**What is expected**
Could you report every line from the entries that includes the word "tetragonal"?

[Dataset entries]
+-------+

First-principles data

According to DFT-LDA, tetragonal LiMgAs [P4/nmm] has a calculated band gap of 0.00 eV.
According to GGA-PBEsol, a 2D sheet of vanadium(IV) sulfide (two layers, turned 180°, S over V) has a calculated band gap of 0.00 eV.
Measurements on GaN (P63mc) find a band gap of 3.36 eV (hexagonal, 300 K). At the HSE06@PBE level, gallium(III) nitride shows a calculated band gap of 2.92 eV.
According to HSE, a sheet of WSTe (two layers, turned 180°, S over W) has a calculated band gap of 0.50 eV.
At the PBE0 level, trigonal Zn2SeS [P3m1] (4 + 4 superlattice) shows a calculated band gap of 3.05 eV.
According to DFT-LDA, TaNbC2 [P321] has a calculated band gap of 0.00 eV.
As measured, AlP (F-43m) has a band gap of 2.5 eV (sphalerite, 298 K). According to B3PW91, zinc-blende aluminium phosphide [F-43m] has a calculated band gap of 2.86 eV.
According to PBE0+D3(BJ)-ATM, a 2D sheet of InGaTe2 (two layers, parallel, Te over Te) has a calculated band gap of 2.37 eV.
According to DFT-LDA, Ru2Co2Zn2SiGe [P-4m2] (2 + 2 superlattice) has a calculated band gap of 0.00 eV.
According to HSE06@PBE, Sn2TeS3 [C2] has a calculated band gap of 2.28 eV.
At the PBE0@PBE level, rhombohedral ZnHgHf2O6 [R32] (1 + 1 superlattice) shows a calculated band gap of 4.21 eV.
At the GW (G0W0 from PBE) level, Sr2ZrTiO6 [P4/mmm] (1 + 1 superlattice) shows a calculated band gap of 3.51 eV.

## Li₆Hg₃In [P2₁/m, No. 11]
r2SCAN results
total magnetic moment per atom: 0.0 μB/atom

## Cd₂MoO₄(SeO₃) [P2₁, No. 4]
HSE06 results
total magnetic moment per atom: 0.0 μB/atom

## SrCa3SiN4 [I41/a]
HSE06 results
total magnetic moment per atom: 0.0 μB/atom

## Na₃ScBr₆ [P3̄1c, No. 163]
HSE06 results
total magnetic moment per atom: 0.0 μB/atom

## Nb₂Te [P4/nmm, No. 129]
rev-vdW-DF2 results
total magnetic moment per atom: 0.0 μB/atom

## ZnPo [F4̄3m, No. 216]
HSEsol results
total magnetic moment per atom: 0.0 μB/atom

## Y₄Co₃Ga₁₆ [P4/mmm, No. 123]
r2SCAN results
total magnetic moment per atom: 0.0 μB/atom

## Sr₂ZrNb₄O₉ [P4/mmm, No. 123]
r2SCAN results
total magnetic moment per atom: 0.0 μB/atom

## Bi₅Ir₂O₁₂ [C2/m, No. 12]
r2SCAN results
total magnetic moment per atom: 0.0 μB/atom

## Li₅BiO₅ [C2/m, No. 12]
r2SCAN results
total magnetic moment per atom: 0.0 μB/atom

## BiTiNbO₆ [Pna2₁, No. 33]
HSE06 results
total magnetic moment per atom: 0.0 μB/atom

## patrónite (VS₄)
r2SCAN+rVV10 results
total magnetic moment per atom: 0.0 μB/atom

## Co₃Al₂Si [P3̄m1, No. 164]
r2SCAN results
total magnetic moment per atom: 0.2 μB/atom

## FeIr7 [Fm-3m]
r2SCAN results
total magnetic moment per atom: 0.0 μB/atom

## Hg2CdTeSe2 [I-4m2]
HSEsol results
total magnetic moment per atom: 0.0 μB/atom

## Ag₂CdSiTe₄ [I4̄, No. 82]
r2SCAN results
total magnetic moment per atom: 0.0 μB/atom

## Al₅Sb₃Te₃ [Cm, No. 8]
r2SCAN results
total magnetic moment per atom: 0.0 μB/atom

## double perovskite CaMnTi₂O₆ [P4₂mc, No. 105]
r2SCAN+U results
total magnetic moment per atom: 0.0 μB/atom

## BaY2(SeO3)4 [P-1]
r2SCANh results
total magnetic moment per atom: 0.0 μB/atom

## alpha-Mg2V2O7 [P21/c]
r2SCAN results
total magnetic moment per atom: 0.0 μB/atom

## Ca2Au6Si [Fm-3m]
r2SCAN results
total magnetic moment per atom: 0.0 μB/atom

## Ba₄Ta₂O₉ [P321, No. 150]
HSE06 results
total magnetic moment per atom: 0.0 μB/atom

## Co2Si-type Sr₂Ge
r2SCAN results
total magnetic moment per atom: 0.0 μB/atom

## AgSn3Se4 [Cmmm]
r2SCAN+rVV10 results
total magnetic moment per atom: 0.0 μB/atom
Ce-doped m-HfO2 (P21/c), 6.25 cat% Ce (polar-phase (001) in-plane lattice, ε_∥ = -1%, this phase in its lowest-energy epitaxial orientation, single quasirandom Hf30Ce2O64 supercell) was studied in HSE06 on r²SCAN+rVV10 geometries (remark: not checked against measurements), where its theoretical band gap E_g (counting any defect levels) equals 4.25 eV.

monoclinic (P21/c) ZrO2 with Ba on 9.38% of the cation sites and compensating vacancies on 4.69% of the O sites (stress-free, one quasi-random Zr29Ba3O61 cell) was studied in HSE06 on r²SCAN+rVV10 geometries (remark: not checked against measurements), where its theoretical band gap E_g (counting any defect levels) equals 5.08 eV.

polar orthorhombic Hf0.5Zr0.5O2 with Te substituting for 3.12% of the cations (stress-free, Zr16Hf15TeO64 SQS supercell, one configuration) was studied in HSE06 on r²SCAN+rVV10 geometries (remark: not checked against measurements), where its theoretical band gap E_g (counting any defect levels) equals 4.55 eV.

Al0.67Sc0.33N with 8.33% cation-site Lu doping in the layered-hexagonal (h-BN-type) phase, layers held planar (stress-free, Al28Sc16Lu4N48 SQS supercell, one configuration) was studied in LDA (remark: the same calculation in HSE06 missed its lab check), where its theoretical band gap E_g (counting any defect levels) equals 1.08 eV.

Within HSE06 on r²SCAN+rVV10 geometries, polar orthorhombic (Pca21) ZrO2 with C on 3.12% of the cation sites (stress-free, one quasi-random Zr31CO64 cell, lowest unconstrained path found for polarization reversal in 32 formula units) is found to have a theoretical band gap E_g (at the transition state) of 5.52 eV.

Zn and Ta co-doped wurtzite GaN (16.7% and 8.33% of cation sites, respectively) (stress-free, Ga36Zn8Ta4N48 SQS supercell, one configuration) was studied in r²SCAN (remark: the same calculation in HSE06 missed its lab check), where its theoretical band gap E_g (counting any defect levels) equals 1.68 eV.

Within rev-vdW-DF2 with spin-orbit coupling, a parallel-stacked BN bilayer with the top-layer anions directly above the bottom-layer cations (P_⊥ = 2 GPa, sites bottom → top, anions uppercase) (remark: not checked against measurements) is found to have a theoretical band gap E_g of 4.40 eV.

Mg and Zr co-doped wurtzite GaN (16.7% and 16.7% of cation sites, respectively) (stress-free, Ga32Mg8Zr8N48 SQS supercell, one configuration) was studied in HSE06 (remark: this method missed its lab check), where its theoretical band gap E_g (counting any defect levels) equals 2.95 eV.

Calculated properties

When the Mo(CO)6 adsorption complex on clean Rh(111) (1.01 intact molecules per nm²) is calculated with rev-vdW-DF2 (remark: the same calculation in r2SCAN+rVV10 missed its lab check; at best metastable, as a reacted form is lower in r2SCAN+rVV10), the adsorption energy (negative if bound) is -0.38 eV. When a Cl atom (in Cl4Ta; bonded to Ta) of the adsorbed product of the step TaCl5 → TaCl4* + Cl* on bare Ru(0001) slab (θ = 0.99 nm⁻²) is calculated with RPBE ΔSCF on r2SCAN+rVV10 geometries (remark: its lab check passed, but had no case like this; the product may have lower forms), the Cl 2p3/2 XPS peak position on a Fermi-referenced binding-energy scale calibrated with one measured line is 198.52 eV.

Calculated properties

orthorhombic TaMo₄ [Fmmm] was studied in DFT (LDA), where its electronic density of states near the Fermi level (within about 0.2 eV) equals 0.519 states/eV per atom.
Within WC, the Ge(P) defect (site 4 of 4) in triclinic GaAl₅P₄Sb₂ [P1] (1 out of 8) is found to have a computed highest occupied to lowest unoccupied eigenvalue gap of 0.000 eV.
tetragonal RuPd₂NiGe₂ [P4̄m2] was studied in PET-OMat-S (machine-learned potential), where its compression modulus equals 157 GPa.
A neutral O vacancy (site 3 of 4) in Si3GeO8 [C2] (48-atom cell, from the pure elements) was studied in PBE+D3(BJ) (remark: doubtful: it includes the strain energy of another functional's geometry), where its formation enthalpy equals 5.05 eV.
First-principles data

compound & symmetry & method & result \\
\hline
ScPd$_6$Au & P4/mmm & DFT-r2SCAN & field gradient Vzz (Sc) -1.31 ×10²¹ V/m²; field gradient's asymmetry (Sc) 0.00; quadrupole coupling size (Sc) 6.99 MHz; highest NQR line (Sc) 1.50 MHz \\
Ac2CrO8Te & P-1, No. 2 & DFT-r2SCAN & distance to the next valence band of its spin 0.95 eV \\
Sc$_3$CoSi$_2$ & Pnma & DFT-r2SCAN & mean Bader charge (Sc) 1.49 e; mean Bader charge (Co) -1.08 e; mean Bader charge (Si) -1.69 e \\
RbTlSnBr4 & I4mm & r2SCAN+rVV10 & hole mass (in the ab plane) 0.10 m_e \\
Bi$_6$SnTe$_{10}$ & R$\bar{3}$m & r2SCAN+rVV10 & electrons per atom (filled shells, Te 5s) 1.9; band centre from the valence band top (filled shells, Te 5s) -10.87 eV; electrons per atom (filled shells, Te 5p) 4.3; band centre from the valence band top (filled shells, Te 5p) -2.38 eV \\
Pd$_2$Pt$_8$Zn & C2/m & DFT-r2SCAN & nearest neighbours (Pt–Zn) 2.70 Å; nearest neighbours (Pt–Pt) 2.73 Å; nearest neighbours (Pd–Pt) 2.74 Å \\
Ru$_2$NbIn & Fm$\bar{3}$m & DFT-r2SCAN & bulk over shear modulus 2.07; longitudinal sound speed 5.96 km/s; transverse sound speed 3.23 km/s; mean sound speed 3.61 km/s; Debye temperature 427 K; minimum lattice thermal conductivity 1.1 W/(m K) \\
ScZn2Ga & Cmcm & DFT-r2SCAN & absorption of a small sphere in water (400 to 700 nm) 14 μm²/μm³; absorption of a small sphere in water (700 to 1350 nm) 5.0 μm²/μm³ \\
Li$_3$CeU$_2$Se$_6$ & C2/m & DFT-r2SCAN & distance to the next valence band of its spin 0.01 eV \\
HgPdF4 & P21/c & DFT-r2SCAN & electron mass (along b) 0.51 m_e; electron mass (at 18° from [10−1]) 0.53 m_e; electron mass (at 19° from [101]) 0.62 m_e \\
FeNi3 & R-3m & DFT-r2SCAN & log moment slope with log volume 0.59; hydrostatic bulk modulus 205 GPa \\
pyrite-type PbO$_2$ & Pa$\bar{3}$ & DFT-r2SCAN & interband ε2 (3 eV) 3.1; interband ε2 (5 eV) 6.6 \\
Ca$_2$N$_2$S & C2/c & DFT-r2SCAN & elastic constant (C46) -15.4 GPa \\
Pt4Ge3Si & Pm & DFT-r2SCAN & states at Fermi level with spin-orbit coupling 0.24 per eV per atom \\
Nb2IrAu & P4/mmm & DFT-r2SCAN & volume 16.6 Å³/atom \\
NbFe$_4$Cu & F$\bar{4}$3m & DFT-r2SCAN & colour CIELAB (L*) 82; colour CIELAB (a*) -1; colour CIELAB (b*) 8; colour CIELAB (C*) 8 \\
Computed values

| compound | symmetry | theory | result |
|---|---|---|---|
| As1 Sc2 Se1 | R$\bar{3}$m | r²SCAN | net moment 0.00 μB per atom |
| Hg3 S2 Te1 | Cc | r2SCAN+rVV10 | volume 28.4 Å³ per atom |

## orthorhombic radium chloride (Pnma)
r2SCAN+rVV10 results
density: 5.29 g/cm³
energy above competing phases: -288 meV/atom
cohesive energy: 4.40 eV/atom
experiment: density 4.91 g/cm³

## trigonal SiCH2 (P3m1)
r2SCAN meta-GGA results
formation energy: -0.18 eV per atom

## K3Gd3O5NH (Cm)
r2SCAN meta-GGA results
density: 5.54 g/cm³
energy above competing phases: 27 meV/atom
cohesive energy: 5.18 eV/atom

## RuSbAs (P21/c), (100) surface
RPBE results
adsorption energy of H by RPBE: -0.12 eV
Computed values

ordered SrSe0.75S0.25 [R-3m], point defect Va(Sr), Wyckoff position 6c at (0, 0, 0.13) / r2SCAN+rVV10 with HSE06 band edges / emission width at 300 K (electron capture at charge -1) 0.38 eV
ScRhF6 [R-3] / r2SCAN with HSE06 band edges (remark: only lower bounds) / n type limit below conduction band 0.42 eV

DFT results

In4Se3S (space group Cm)
functional: PBE+D3(BJ)
unit-cell edge length a: 16.66 angstrom
b-axis length: 3.999 angstrom
c: 6.920 angstrom
density ρ: 5.296 g/cc
mean NN distance: 2.615 angstrom
lattice angle β of the conventional cell: 97.90 deg

ordered CdS$_{0.25}$Te$_{0.75}$ (space group Pmm2, #25)
functional: PET-OMat-S+D3(BJ) (machine-learned potential)
mean atomic volume: 32.0 Å³/atom

ordered RuP$_{0.5}$As$_{0.5}$ (space group Pmc2$_1$, #26)
functional: SevenNet-l3i5 (machine-learned potential)
mean atomic volume: 14.9 Å³/atom

gallium aluminum phosphide (Ga$_2$AlP$_3$) (space group P3m1, #156), (11$\bar{2}$0) surface plane, 7.7 Å thick film
functional: PW91
electron affinity (EA): 4.28 eV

Crystal, Space group, System, Theory, Remark, Surface energy per unit area [J m⁻²]
EuNiGe₃, "I4mm, No. 107", "(100) surface plane, film thickness 8.6 Å", HSE, doubtful: it includes the strain energy of another functional's geometry, 0.85
SrBe₂PAs, "I4mm, No. 107", "(100) surface plane, film thickness 7.4 Å", DFT-LDA, doubtful: it includes the strain energy of another functional's geometry, 0.83
Pd₂AgSn, "Fm-3m, No. 225", "(110) surface plane, film thickness 9.0 Å", HSE, doubtful: it includes the strain energy of another functional's geometry, 1.00
VWMo₂Si₈, "Cmm2, No. 35", "(010) surface plane, film thickness 3.9 Å", HSE, doubtful: it includes the strain energy of another functional's geometry, 2.65
CaCoPdGe2, I-4m2, "(100) surface, 8.1 Å film", HSE, doubtful: it includes the strain energy of another functional's geometry, 1.30
Sc₅MnCu₄, "P4/mmm, No. 123", "(110) surface plane, film thickness 6.7 Å", r²SCAN, -, 1.37
ZrPdNiSn, "F-43m, No. 216", "(110) surface plane, film thickness 4.5 Å", HSE, doubtful: it includes the strain energy of another functional's geometry, 1.50
Pb₄SSeTe₂, "C2/m, No. 12", "(010) surface plane, film thickness 8.8 Å", r²SCAN, -, 0.27
scandium digermanide, "Cmcm, No. 63", "(001) surface plane, film thickness 7.6 Å", MACE-MPA-0 (machine-learned potential), -, 1.11
SrPd₂Si₂, "I4/mmm, No. 139", "(100) surface plane, film thickness 10.7 Å", r²SCAN, -, 1.08
Zr₄VN₄, "I4/m, No. 87", "(101) surface plane, film thickness 7.6 Å", rev-vdW-DF2, doubtful: it includes the strain energy of another functional's geometry, 2.51
AgCuTeO, "P4/nmm, No. 129", "(100) surface plane, film thickness 7.5 Å", GGA-PBEsol, doubtful: this method may have relaxed the cell to another structure than the given one, 0.27
ScIrCoGa, F-43m, "(110) surface, 10.7 Å film", PET-OMat-S (machine-learned potential), -, 1.60
RbSbO₂, "C2/c, No. 15", "(001) surface plane, film thickness 4.7 Å", HSE12s+SOC, doubtful: it includes the strain energy of another functional's geometry, 0.24
Rb2CdZn2O4, C2/m, "(110) surface, 6.5 Å film", GGA-PBEsol, doubtful: the reference from which the result counts may be unsound, 0.49
ScInO, R-3m, "(11-20) surface, 10.3 Å film", MACE-MPA-0 (machine-learned potential), -, 0.77
VAu3, P4/nmm, "(101) surface, 9.1 Å film", r2SCAN+SOC, doubtful: it includes the strain energy of another functional's geometry, 1.28
Ag₃Cu₂, "I4/mmm, No. 139", "(110) surface plane, film thickness 4.0 Å", r2SCAN+D4, -, 1.42
Mg₅MnPt₆, "Immm, No. 71", "(001) surface plane, film thickness 6.2 Å", r²SCAN, -, 1.57
Sc3AsTe, P21/m, "(100) surface, 6.4 Å film", DFT-LDA, doubtful: it includes the strain energy of another functional's geometry, 1.18
WRu₂Zn, "P4/mmm, No. 123", "(110) surface plane, film thickness 4.3 Å", HSE, doubtful: it includes the strain energy of another functional's geometry, 2.54
alpha-UB₂C, -, "(001) surface plane, film thickness 8.1 Å", r²SCAN, -, 3.16
SrSnS₂, "P2₁/m, No. 11", "(100) surface plane, film thickness 4.2 Å", r²SCAN, -, 0.45
FrLiZnPo₂, "I-4m2, No. 119", "(100) surface plane, film thickness 6.8 Å", r²SCAN, -, 0.33
Ca4SnP, P4/mmm, "(101) surface, 16.4 Å film", PET-OMat-S (machine-learned potential), -, 0.40
MgRhNiIn, F-43m, "(110) surface, 8.8 Å film", vdW-DF3-opt1, doubtful: it includes the strain energy of another functional's geometry, 1.45
CsCl-type SmRh, -, "(110) surface plane, film thickness 9.7 Å", GGA-PBEsol, -, 1.01
MgLaGa₂Al, "I-4m2, No. 119", "(100) surface plane, film thickness 6.5 Å", DFT-LDA, doubtful: it includes the strain energy of another functional's geometry, 1.29
Mo₃IrPt₂, "P2/m, No. 10", "(100) surface plane, film thickness 9.7 Å", r²SCAN, -, 2.54
La2IrAg, R-3m, "(11-20) surface, 4.2 Å film", r²SCAN, -, 0.89
Pd₃Ag₄, "Immm, No. 71", "(100) surface plane, film thickness 4.2 Å", PET-OMat-S (machine-learned potential), -, 1.18
Y₃GeTe₂, "Immm, No. 71", "(100) surface plane, film thickness 8.4 Å", SOGGA, doubtful: it includes the strain energy of another functional's geometry, 1.13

Calculations on TaNb₂P₃ (Cm) with PET-OMat-S+D3(BJ) (machine-learned potential) yield a bulk modulus of 204 GPa.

| Formula | Symmetry | System | Theory | Calculated smallest direct gap [eV] | measured |
|---|---|---|---|---|---|
| α-Bi2O3 | P21/c | +3% biaxial strain in the (001) plane | PBEsol | 2.403 | unstrained Bi2O3 (β, tetragonal, P-421c): band gap = 2.58 eV |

Simulation summary

According to optPBE-vdW, a (11-20) slab of Co3 Ru1 [P-6m2] (slab thickness = 6.4 Å) has a magnetic moment of 1.3 Bohr magnetons per atom. At the r2SCAN+D3(BJ)-ATM level, a (001) slab of Mg4 O5 V1 [I4/m] (slab thickness = 8.5 Å) (remark: not the ground state) shows an IP of 1.8 eV. According to PBEsol+U, a (100) slab of Cl2 H2 Mn1 O1 [Pnma] (slab thickness = 4.4 Å) has an IP of 6.1 eV. At the GGA-PBEsol level, Fe1 Ni4 Pd2 Pt1 [Pmmm] shows a lattice parameter a of 3.571 Å, a length of lattice vector b of 3.708 Å and a unit cell dimension c of 7.408 Å.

+-------+

**Solution below**
According to DFT-LDA, tetragonal LiMgAs [P4/nmm] has a calculated band gap of 0.00 eV.
tetragonal RuPd₂NiGe₂ [P4̄m2] was studied in PET-OMat-S (machine-learned potential), where its compression modulus equals 157 GPa.
| α-Bi2O3 | P21/c | +3% biaxial strain in the (001) plane | PBEsol | 2.403 | unstrained Bi2O3 (β, tetragonal, P-421c): band gap = 2.58 eV |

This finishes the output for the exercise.